**Prompt**
Looking at the listing below, retype exactly the lines starting at the one containing "C15 LaFe2 [Fd-3m]" and ending at the one containing "Ba₂VO₃H [Immm, orthorhombic]", both included, and nothing else.

**Given data**
Calculated properties

C15 LaFe2 [Fd-3m] by r2SCAN → bulk modulus 79 GPa
ZnInBiTe [R3m, rhombohedral] by PET-OMAD-S (machine-learned potential) → bulk modulus 38 GPa
Y₂Ni₂Si [Immm, orthorhombic] by MACE-MPA-0 (machine-learned potential) → bulk modulus 94 GPa
MgZn₂Se₃ [I4̄m2, tetragonal] by PBEsol → bulk modulus 59 GPa
TiMo₃As₈ [Pm, monoclinic] by PET-MAD-S 1.6 (machine-learned potential) → bulk modulus 119 GPa
Ca3Al3Ge2NbO14 [P321], on the lattice of Ca3Al3Si2NbO14 by PBEsol → bulk modulus 122 GPa
Ba₂VO₃H [Immm, orthorhombic] by PBEsol → bulk modulus 103 GPa
KBaBi [F4̄3m, cubic] by PET-MAD-S 1.6+D3(BJ) (machine-learned potential) → bulk modulus 19 GPa
delafossite ScCuO₂ [R3̄m, rhombohedral] by r2SCAN → bulk modulus 149 GPa
Ti₅NbCo₆ [Immm, orthorhombic] by PBEsol → bulk modulus 200 GPa
Pd5Ga [Pmmn] by r2SCAN → bulk modulus 181 GPa
LaY₂O₄I [P4/mmm, tetragonal] by BEEF-vdW → bulk modulus 58 GPa
Zr₇Mo [P4/mmm, tetragonal] by PET-OMAD-S (machine-learned potential) → bulk modulus 92 GPa
YTiCu₆ [Pmm2, orthorhombic] by SevenNet-l3i5 (machine-learned potential) → bulk modulus 101 GPa
Mn2FePt2CoAl2 [P-4m2] by PBEsol → bulk modulus 208 GPa
Ca₄PSe₂Cl [I4/mmm, tetragonal] by r2SCAN → bulk modulus 47 GPa
Hf₂VTe₆ [C2/m, monoclinic] by r2SCAN+D3(BJ) → bulk modulus 26 GPa
Te₂AsPCl₂ [Cm, monoclinic] by rVV10 → bulk modulus 34 GPa
Rb₂CaMgBi₂ [P4̄m2, tetragonal] by optB88-vdW → bulk modulus 20 GPa
TiBi₂Sb [Cmc2₁, orthorhombic] by PBEsol → bulk modulus 73 GPa
Rh₅Pt [P6̄2m, hexagonal] by PBEsol → bulk modulus 292 GPa
B₂NP [Pmn2₁, orthorhombic] by PET-OMAD-S (machine-learned potential) → bulk modulus 220 GPa
Pr₂MnIr₂ [C2/m, monoclinic] by PET-OMat-S (machine-learned potential) → bulk modulus 97 GPa
Ta₆C₃N [R3, rhombohedral] by PET-MAD-S 1.6 (machine-learned potential) → bulk modulus 235 GPa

**Exercise solution**
C15 LaFe2 [Fd-3m] by r2SCAN → bulk modulus 79 GPa
ZnInBiTe [R3m, rhombohedral] by PET-OMAD-S (machine-learned potential) → bulk modulus 38 GPa
Y₂Ni₂Si [Immm, orthorhombic] by MACE-MPA-0 (machine-learned potential) → bulk modulus 94 GPa
MgZn₂Se₃ [I4̄m2, tetragonal] by PBEsol → bulk modulus 59 GPa
TiMo₃As₈ [Pm, monoclinic] by PET-MAD-S 1.6 (machine-learned potential) → bulk modulus 119 GPa
Ca3Al3Ge2NbO14 [P321], on the lattice of Ca3Al3Si2NbO14 by PBEsol → bulk modulus 122 GPa
Ba₂VO₃H [Immm, orthorhombic] by PBEsol → bulk modulus 103 GPa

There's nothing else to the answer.